**Task description**: Your answer must consist of exactly the lines below, starting with the line with "Co 0 5.975 11.2" and going on through the line with "Al -9.86 5.968 13.191", and nothing else.

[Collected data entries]
Relaxed structures: P6/mmm LaGa2(10-11) on Pm-3m CoAl(110)

4 cells of LaGa2(10-11) on 9 of CoAl(110), with [1-210] along [2-21]; the film is strained by +3.0% and −1.4% in the plane and −0.4% along its normal. The learned potential PET-MAD placed the film on the substrate, for up to three pairs of terminations. DFT then relaxed up to 6 Å on each side of the interface, with the rest of the substrate held and the rest of the film rigid, and the same atoms of each slab alone.

The interface (54 Al, 54 Co, 40 Ga and 20 La atoms), relaxed in r2SCAN+rVV10:
168
Lattice="2.8165 7.9663 0 -11.266 3.9832 0 0 0 38.4" pbc="T T F"
Al -9.857 3.988 7.148
Al -7.041 3.988 7.148
Al -4.224 3.988 7.148
Al -1.408 3.988 7.148
Al 1.409 3.988 7.148
Al -7.041 7.971 7.148
Al -4.224 7.971 7.148
Al -1.408 7.971 7.148
Al 1.409 7.971 7.148
Co -5.632 1.994 7.306
Co -2.816 1.994 7.306
Co 0.001 1.994 7.306
Co -8.449 5.978 7.306
Co -5.632 5.978 7.306
Co -2.816 5.978 7.306
Co 0.001 5.978 7.306
Co -8.449 9.961 7.306
Co -5.632 9.961 7.306
Co 0 -0.001 9.243
Al -4.225 1.991 9.197
Al -1.408 1.991 9.197
Co -8.449 3.982 9.243
Co -5.633 3.982 9.243
Co -2.816 3.982 9.243
Co 0.001 3.982 9.243
Al -9.858 5.974 9.197
Al -7.041 5.974 9.197
Al -4.225 5.974 9.197
Al -1.408 5.974 9.197
Al 1.408 5.974 9.197
Co -8.449 7.966 9.243
Co -5.633 7.966 9.243
Co -2.816 7.966 9.243
Co 0.001 7.966 9.243
Al -7.041 9.957 9.197
Al -4.225 9.957 9.197
Co -5.633 1.992 11.2
Co -2.816 1.992 11.2
Co 0 1.991 11.2
Al -9.858 3.983 11.191
Al -7.042 3.983 11.191
Al -4.225 3.983 11.191
Al -1.409 3.983 11.191
Al 1.408 3.983 11.191
Co -8.449 5.975 11.2
Co -5.633 5.975 11.2
Co -2.816 5.975 11.2
Co 0 5.975 11.2
Al -7.042 7.966 11.191
Al -4.225 7.966 11.191
Al -1.409 7.966 11.191
Al 1.408 7.966 11.191
Co -8.449 9.958 11.2
Co -5.633 9.958 11.2
Co 0 -0.001 13.193
Al -4.231 1.997 13.194
Al -1.406 1.992 13.182
Co -8.45 3.979 13.201
Co -5.634 3.985 13.198
Co -2.817 3.98 13.193
Co 0.003 3.984 13.183
Al -9.86 5.968 13.191
Al -7.037 5.968 13.196
Al -4.227 5.97 13.191
Al -1.405 5.972 13.191
Al 1.415 5.975 13.185
Co -8.445 7.961 13.19
Co -5.633 7.967 13.191
Co -2.822 7.967 13.185
Co 0.004 7.97 13.184
Al -7.04 9.959 13.207
Al -4.228 9.961 13.19
Co -5.654 1.999 15.165
Co -2.802 2.002 15.158
Co -0.012 1.985 15.161
Al -9.87 3.969 15.228
Al -7.041 3.976 15.231
Al -4.216 3.984 15.23
Al -1.401 3.985 15.193
Co -8.452 5.961 15.158
Co -5.625 5.965 15.181
Co -2.822 5.97 15.154
Co 0.025 5.978 15.162
Al -9.855 7.961 15.176
Al -7.033 7.96 15.196
Al -4.23 7.962 15.195
Al -1.414 7.967 15.157
Al 1.411 7.961 15.203
Co -8.465 9.955 15.178
Co -5.615 9.96 15.198
Al -4.232 1.941 17.11
Co 0.037 3.952 17.115
Al -1.378 5.97 17.11
Co -8.484 7.912 17.119
Co -2.817 7.917 17.103
Co -0.027 7.956 17.104
Co -5.632 3.944 17.207
Co -8.451 3.961 17.219
Co -2.757 3.974 17.224
Al -9.896 5.91 17.164
Al -7.045 5.98 17.179
Co -5.604 7.917 17.158
Co 2.751 7.923 17.208
Al -7.046 9.889 17.159
Al -1.406 2.003 17.257
Al -4.223 5.926 17.27
Al 1.398 5.936 17.397
Al -4.203 9.914 17.408
Ga -7.078 4.279 19.214
Ga -0.929 4.396 19.237
Ga 0.843 8.259 19.24
Ga -5.798 8.547 19.417
La -2.481 7.391 19.746
La -3.892 3.321 19.843
La -8.753 7.356 19.759
La -7.346 11.369 19.872
Ga -5.648 6.161 20.187
Ga -0.752 2.184 20.379
Ga 0.601 6.121 20.435
Ga -4.281 10.174 20.549
Ga -4.097 5.639 22.119
Ga -10.398 5.651 22.174
Ga -8.992 9.603 22.178
Ga -2.604 9.6 22.21
La -7.214 4.526 22.627
La -0.901 4.5 22.609
La -5.836 8.473 22.627
La 0.523 8.47 22.628
Ga -2.618 7.333 23.128
Ga -4.03 3.396 23.167
Ga -8.98 7.368 23.173
Ga -7.546 11.346 23.154
Ga -2.502 2.841 25.02
Ga -7.431 6.824 25.02
Ga -1.094 6.824 25.02
Ga -6.023 10.807 25.02
La -10.566 5.69 25.499
La -4.229 5.69 25.499
La -9.158 9.673 25.499
La -2.82 9.673 25.499
Ga -7.359 4.557 25.976
Ga -1.022 4.557 25.976
Ga -5.951 8.54 25.976
Ga 0.386 8.54 25.976
Ga -5.852 4.024 27.88
Ga 0.485 4.024 27.88
Ga -4.444 8.007 27.88
Ga 1.893 8.007 27.88
La -2.646 2.892 28.227
La -7.574 6.875 28.227
La -1.237 6.875 28.227
La -6.166 10.858 28.227
Ga 0.569 1.753 28.859
Ga -4.36 5.736 28.859
Ga 1.977 5.736 28.859
Ga -2.952 9.719 28.859
Ga -9.043 5.15 30.722
Ga -2.705 5.149 30.722
Ga -7.634 9.133 30.722
Ga -1.297 9.133 30.722
La -5.829 4.013 31.102
La 0.509 4.013 31.102
La -4.42 7.996 31.102
La 1.917 7.996 31.102
Ga -2.351 2.783 31.376
Ga -7.28 6.766 31.376
Ga -0.943 6.766 31.376
Ga -5.872 10.75 31.376

The strained slab of P6/mmm LaGa2(10-11) alone (40 Ga and 20 La atoms), relaxed in r2SCAN+rVV10:
60
Lattice="2.8165 7.9663 0 -11.266 3.9832 0 0 0 25.6" pbc="T T F"
Ga -7.364 4.614 6.824
Ga -1.027 4.614 6.824
Ga -5.956 8.598 6.824
Ga 0.381 8.598 6.824
La -3.913 3.394 7.094
La -8.842 7.378 7.094
La -2.505 7.378 7.094
La -7.434 11.361 7.094
Ga -0.726 2.267 7.575
Ga -5.655 6.25 7.575
Ga 0.683 6.25 7.575
Ga -4.246 10.234 7.575
Ga -10.351 5.671 9.423
Ga -4.014 5.671 9.423
Ga -8.943 9.654 9.423
Ga -2.606 9.654 9.423
La -7.152 4.54 9.99
La -0.815 4.54 9.99
La -5.744 8.523 9.99
La 0.593 8.523 9.99
Ga -4.002 3.426 10.44
Ga -8.931 7.409 10.44
Ga -2.594 7.409 10.44
Ga -7.523 11.392 10.44
Ga -2.472 2.886 12.321
Ga -7.401 6.869 12.321
Ga -1.064 6.869 12.321
Ga -5.993 10.852 12.321
La -10.535 5.735 12.8
La -4.198 5.735 12.8
La -9.127 9.718 12.8
La -2.79 9.718 12.8
Ga -7.329 4.602 13.277
Ga -0.991 4.602 13.277
Ga -5.92 8.585 13.277
Ga 0.417 8.585 13.277
Ga -5.822 4.069 15.181
Ga 0.515 4.069 15.181
Ga -4.414 8.052 15.181
Ga 1.923 8.052 15.181
La -2.615 2.937 15.528
La -7.544 6.92 15.528
La -1.207 6.92 15.528
La -6.136 10.903 15.528
Ga 0.599 1.798 16.16
Ga -4.33 5.781 16.16
Ga 2.007 5.781 16.16
Ga -2.922 9.764 16.16
Ga -9.012 5.195 18.023
Ga -2.675 5.195 18.023
Ga -7.604 9.178 18.023
Ga -1.267 9.178 18.023
La -5.798 4.058 18.403
La 0.539 4.058 18.403
La -4.39 8.041 18.403
La 1.947 8.041 18.403
Ga -2.32 2.828 18.677
Ga -7.249 6.811 18.677
Ga -0.912 6.811 18.677
Ga -5.841 10.795 18.677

**Written solution**:
Co 0 5.975 11.2
Al -7.042 7.966 11.191
Al -4.225 7.966 11.191
Al -1.409 7.966 11.191
Al 1.408 7.966 11.191
Co -8.449 9.958 11.2
Co -5.633 9.958 11.2
Co 0 -0.001 13.193
Al -4.231 1.997 13.194
Al -1.406 1.992 13.182
Co -8.45 3.979 13.201
Co -5.634 3.985 13.198
Co -2.817 3.98 13.193
Co 0.003 3.984 13.183
Al -9.86 5.968 13.191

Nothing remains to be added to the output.